### What to produce
Provide nothing except how many lines of the data contain the word "method".

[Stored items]
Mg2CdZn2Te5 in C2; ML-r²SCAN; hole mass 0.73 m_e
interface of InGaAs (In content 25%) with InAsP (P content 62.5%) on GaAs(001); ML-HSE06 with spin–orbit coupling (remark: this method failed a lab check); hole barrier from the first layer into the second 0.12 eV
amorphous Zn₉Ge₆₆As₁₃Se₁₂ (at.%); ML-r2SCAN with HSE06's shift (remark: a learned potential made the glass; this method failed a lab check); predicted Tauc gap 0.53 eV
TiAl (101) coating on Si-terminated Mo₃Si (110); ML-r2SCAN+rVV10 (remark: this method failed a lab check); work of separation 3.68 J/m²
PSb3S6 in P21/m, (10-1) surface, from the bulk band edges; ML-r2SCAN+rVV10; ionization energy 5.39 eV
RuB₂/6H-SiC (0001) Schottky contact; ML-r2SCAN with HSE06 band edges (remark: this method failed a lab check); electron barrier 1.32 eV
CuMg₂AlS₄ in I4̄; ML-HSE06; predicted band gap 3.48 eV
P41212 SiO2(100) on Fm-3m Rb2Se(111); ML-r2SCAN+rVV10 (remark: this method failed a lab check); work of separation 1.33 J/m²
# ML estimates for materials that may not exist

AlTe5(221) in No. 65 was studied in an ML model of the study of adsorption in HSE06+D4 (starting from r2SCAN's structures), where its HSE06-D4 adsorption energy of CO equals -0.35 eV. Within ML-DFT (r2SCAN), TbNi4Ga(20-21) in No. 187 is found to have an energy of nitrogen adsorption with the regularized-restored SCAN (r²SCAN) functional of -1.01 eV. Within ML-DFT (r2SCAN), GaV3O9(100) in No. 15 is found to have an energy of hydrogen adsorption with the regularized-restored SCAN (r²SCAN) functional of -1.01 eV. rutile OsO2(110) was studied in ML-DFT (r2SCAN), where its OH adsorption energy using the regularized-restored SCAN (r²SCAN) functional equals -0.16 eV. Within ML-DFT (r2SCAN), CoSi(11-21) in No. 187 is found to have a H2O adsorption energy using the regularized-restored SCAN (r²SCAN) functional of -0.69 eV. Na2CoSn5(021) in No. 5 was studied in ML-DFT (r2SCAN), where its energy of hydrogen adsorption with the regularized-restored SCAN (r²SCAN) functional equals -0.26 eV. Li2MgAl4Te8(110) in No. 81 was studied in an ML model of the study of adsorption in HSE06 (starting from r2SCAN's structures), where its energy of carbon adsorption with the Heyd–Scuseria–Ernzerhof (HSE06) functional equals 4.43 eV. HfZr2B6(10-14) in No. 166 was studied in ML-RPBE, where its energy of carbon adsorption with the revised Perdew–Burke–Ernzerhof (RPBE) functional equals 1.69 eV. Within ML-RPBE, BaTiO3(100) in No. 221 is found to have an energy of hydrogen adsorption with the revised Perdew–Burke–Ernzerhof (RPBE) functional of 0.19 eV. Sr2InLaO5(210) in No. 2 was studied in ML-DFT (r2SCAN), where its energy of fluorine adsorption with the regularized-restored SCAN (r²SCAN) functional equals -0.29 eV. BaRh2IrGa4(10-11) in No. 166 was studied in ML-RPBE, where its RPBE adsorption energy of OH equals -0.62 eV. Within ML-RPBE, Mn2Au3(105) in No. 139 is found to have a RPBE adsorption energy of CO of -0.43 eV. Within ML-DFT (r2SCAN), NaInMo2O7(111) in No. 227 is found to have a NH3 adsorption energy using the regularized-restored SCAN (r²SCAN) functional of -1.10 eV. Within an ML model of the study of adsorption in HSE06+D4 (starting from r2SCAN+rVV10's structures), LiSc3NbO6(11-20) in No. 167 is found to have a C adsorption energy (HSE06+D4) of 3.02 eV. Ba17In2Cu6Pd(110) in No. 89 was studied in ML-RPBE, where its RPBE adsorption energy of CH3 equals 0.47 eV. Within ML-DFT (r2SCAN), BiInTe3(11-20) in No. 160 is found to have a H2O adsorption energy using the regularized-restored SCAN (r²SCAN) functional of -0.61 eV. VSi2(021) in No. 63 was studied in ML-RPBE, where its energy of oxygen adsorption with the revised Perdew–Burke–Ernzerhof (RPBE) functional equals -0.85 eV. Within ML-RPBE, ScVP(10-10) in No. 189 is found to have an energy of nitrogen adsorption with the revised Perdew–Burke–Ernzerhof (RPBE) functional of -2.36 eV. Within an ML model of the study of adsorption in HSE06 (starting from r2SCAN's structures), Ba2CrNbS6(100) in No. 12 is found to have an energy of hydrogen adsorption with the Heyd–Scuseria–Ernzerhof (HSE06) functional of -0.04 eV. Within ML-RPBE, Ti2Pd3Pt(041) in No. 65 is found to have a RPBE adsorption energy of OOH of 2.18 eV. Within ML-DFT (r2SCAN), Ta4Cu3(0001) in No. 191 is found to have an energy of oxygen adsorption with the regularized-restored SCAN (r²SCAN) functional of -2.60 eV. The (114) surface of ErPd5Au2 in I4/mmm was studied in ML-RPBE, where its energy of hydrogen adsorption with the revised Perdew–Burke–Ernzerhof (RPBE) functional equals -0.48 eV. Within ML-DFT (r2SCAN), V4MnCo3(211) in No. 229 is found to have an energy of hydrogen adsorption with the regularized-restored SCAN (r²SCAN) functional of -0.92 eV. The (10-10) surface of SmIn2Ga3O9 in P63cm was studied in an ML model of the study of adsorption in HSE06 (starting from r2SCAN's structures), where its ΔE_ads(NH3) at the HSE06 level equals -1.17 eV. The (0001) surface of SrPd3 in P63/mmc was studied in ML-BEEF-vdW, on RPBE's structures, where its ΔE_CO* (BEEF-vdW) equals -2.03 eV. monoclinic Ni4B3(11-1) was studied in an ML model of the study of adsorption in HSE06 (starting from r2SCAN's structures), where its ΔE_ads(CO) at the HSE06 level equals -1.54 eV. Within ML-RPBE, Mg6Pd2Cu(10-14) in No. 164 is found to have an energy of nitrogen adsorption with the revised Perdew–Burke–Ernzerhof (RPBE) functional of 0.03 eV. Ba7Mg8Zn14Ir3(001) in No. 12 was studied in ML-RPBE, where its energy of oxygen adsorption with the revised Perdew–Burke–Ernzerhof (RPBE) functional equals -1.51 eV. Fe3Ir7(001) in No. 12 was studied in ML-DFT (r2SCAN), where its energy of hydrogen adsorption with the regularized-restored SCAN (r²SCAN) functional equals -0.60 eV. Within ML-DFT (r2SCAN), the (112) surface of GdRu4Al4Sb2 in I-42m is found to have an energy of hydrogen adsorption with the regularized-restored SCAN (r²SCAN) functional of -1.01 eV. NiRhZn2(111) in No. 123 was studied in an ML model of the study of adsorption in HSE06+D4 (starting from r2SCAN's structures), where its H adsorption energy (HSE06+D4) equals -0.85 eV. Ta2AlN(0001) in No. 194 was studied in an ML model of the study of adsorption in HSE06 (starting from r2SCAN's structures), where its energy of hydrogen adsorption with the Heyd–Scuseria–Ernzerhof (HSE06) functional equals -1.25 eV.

### Task response
5